_What to produce_.
Retype, word for word, each line between the lines holding "Relaxed crystal structures" and "NaYC (I4/mmm), relaxed", inclusive, and leave the rest of the data alone.

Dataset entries
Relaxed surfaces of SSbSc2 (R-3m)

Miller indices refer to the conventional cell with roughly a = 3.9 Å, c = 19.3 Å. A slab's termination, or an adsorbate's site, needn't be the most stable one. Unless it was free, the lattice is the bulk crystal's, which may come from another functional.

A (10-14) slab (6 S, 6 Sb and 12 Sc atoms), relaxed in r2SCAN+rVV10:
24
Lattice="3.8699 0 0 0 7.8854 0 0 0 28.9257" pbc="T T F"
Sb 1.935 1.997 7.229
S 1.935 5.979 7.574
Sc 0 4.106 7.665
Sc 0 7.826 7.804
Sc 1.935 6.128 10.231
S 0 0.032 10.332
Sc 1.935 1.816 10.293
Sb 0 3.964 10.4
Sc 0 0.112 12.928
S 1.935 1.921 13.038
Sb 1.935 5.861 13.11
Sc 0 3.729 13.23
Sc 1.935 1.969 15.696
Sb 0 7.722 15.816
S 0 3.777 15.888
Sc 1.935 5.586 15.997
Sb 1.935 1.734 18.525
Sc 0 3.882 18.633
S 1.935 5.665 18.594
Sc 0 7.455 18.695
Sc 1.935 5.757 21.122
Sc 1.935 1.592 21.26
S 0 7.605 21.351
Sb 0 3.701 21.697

==

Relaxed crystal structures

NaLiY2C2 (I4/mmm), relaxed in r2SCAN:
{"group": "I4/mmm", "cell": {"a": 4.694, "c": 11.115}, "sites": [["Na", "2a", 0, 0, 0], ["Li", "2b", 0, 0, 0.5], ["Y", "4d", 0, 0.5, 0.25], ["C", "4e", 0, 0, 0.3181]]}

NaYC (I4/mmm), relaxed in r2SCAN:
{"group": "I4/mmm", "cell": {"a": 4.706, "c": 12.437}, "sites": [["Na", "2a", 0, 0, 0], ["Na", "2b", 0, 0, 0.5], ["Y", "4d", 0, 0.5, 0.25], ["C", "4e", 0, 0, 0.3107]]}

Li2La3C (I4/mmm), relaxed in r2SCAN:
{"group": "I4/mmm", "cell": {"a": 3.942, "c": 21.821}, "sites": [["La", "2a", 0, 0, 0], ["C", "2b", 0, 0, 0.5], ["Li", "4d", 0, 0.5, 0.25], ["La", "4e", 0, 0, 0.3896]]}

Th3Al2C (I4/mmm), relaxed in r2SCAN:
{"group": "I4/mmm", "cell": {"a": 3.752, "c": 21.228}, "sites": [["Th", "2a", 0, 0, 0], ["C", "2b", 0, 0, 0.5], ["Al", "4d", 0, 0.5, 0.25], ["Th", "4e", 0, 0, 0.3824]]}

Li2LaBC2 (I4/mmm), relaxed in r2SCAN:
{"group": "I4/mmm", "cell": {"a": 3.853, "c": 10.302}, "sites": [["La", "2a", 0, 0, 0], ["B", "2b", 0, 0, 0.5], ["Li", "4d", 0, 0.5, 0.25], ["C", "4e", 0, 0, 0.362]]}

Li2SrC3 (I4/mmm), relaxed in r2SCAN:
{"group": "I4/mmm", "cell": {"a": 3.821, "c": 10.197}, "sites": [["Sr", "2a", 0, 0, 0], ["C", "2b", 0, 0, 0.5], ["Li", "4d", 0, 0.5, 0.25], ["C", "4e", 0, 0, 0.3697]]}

_Response to the exercise_.
Relaxed crystal structures

NaLiY2C2 (I4/mmm), relaxed in r2SCAN:
{"group": "I4/mmm", "cell": {"a": 4.694, "c": 11.115}, "sites": [["Na", "2a", 0, 0, 0], ["Li", "2b", 0, 0, 0.5], ["Y", "4d", 0, 0.5, 0.25], ["C", "4e", 0, 0, 0.3181]]}

NaYC (I4/mmm), relaxed in r2SCAN:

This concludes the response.